» PROBLEM TO WORK ON: Count every line below in which "pristine" occurs, then give only the count.

::: MATERIAL FOR THIS TASK

| Crystal | Case | Method | Remark | Result |
|---|---|---|---|---|
| amorphous SiO2 with 2.1 OSiMe3 and 2.1 OH per nm² | O atom (in O4Ru; bonded to Ru, and to Si of the surface) of reacted RuO4 (turned into CH3O4Ru (with CH3 from the slab, on Si)), at a coverage of 0.69/nm² | r²SCAN+rVV10 | one small patch, and a learned potential made the glass; the surface is metastable, as it has a lower form; other products may be lower | d(O–Ru) 1.90 Å; oxygen–silicon bond distance to the surface 1.67 Å; height relative to the topmost heavy atom of the surface before adsorption -1.5 Å |
| pristine Ir(111) | O atom (bonded to Ru) of intact adsorbed RuO4, at a coverage of 0.98/nm² | r²SCAN+rVV10 | at best metastable, as a reacted form is lower | d(O–Ru) 1.67 Å; height relative to the topmost heavy atom of the surface before adsorption 3.7 Å |
| OH-terminated amorphous InGaZnO4 (6.9 OH nm⁻²) | O atom (bonded to Ru; one of 4 alike) of intact adsorbed RuO4, at a coverage of 0.86/nm² | r²SCAN+rVV10 | one small patch, and a learned potential made the glass; the surface is metastable, as it has a lower form | d(O–Ru) 1.69 Å; height relative to the topmost heavy atom of the surface before adsorption 0.7 Å |
| Ru(0001), with a quarter layer of O in hcp hollows (2×2) | O atom (bonded to Ru, and to 2 Ru of the surface) of intact adsorbed RuO4, coverage 0.99 per nm² | r²SCAN+rVV10 | partly dissociated, with a bond stretched by over 18%; at best metastable, as a reacted form is lower | d(O–Ru) 1.94 Å; shortest O(adsorbate)–Ru(surface) bond length 2.08 Å; d_max(O–Ru) to the surface 2.09 Å; height relative to the topmost heavy atom of the surface before adsorption 0.5 Å |
| bare Rh(111) | O atom (in O3Ru; bonded to Ru, and to Rh of the surface; one of 2 alike) of reacted RuO4 (split into O3Ru (on Rh) and O (on Rh)), coverage 1.01 per nm² | r²SCAN+rVV10 | other products may be lower | d(O–Ru) 1.80 Å; oxygen–rhodium bond distance to the surface 1.97 Å; height relative to the topmost heavy atom of the surface before adsorption 2.1 Å |
| pristine Cu(111) | O atom (bonded to Ru) of intact adsorbed RuO4, at a coverage of 1.14/nm² | r²SCAN+rVV10 | - | d(O–Ru) 1.66 Å; height relative to the topmost heavy atom of the surface before adsorption 4.2 Å |
| fluorinated monoclinic HfO2(-111), with 18.3 F per nm² | O atom (bonded to Ru; one of 3 alike) of intact adsorbed RuO4, coverage 0.76 per nm² | r²SCAN+rVV10 | the surface is metastable, as it has a lower form; a bond of the surface opens | d(O–Ru) 1.67 Å; height relative to the topmost heavy atom of the surface before adsorption 2.7 Å |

::::::

» ANSWER TO THIS TASK: 2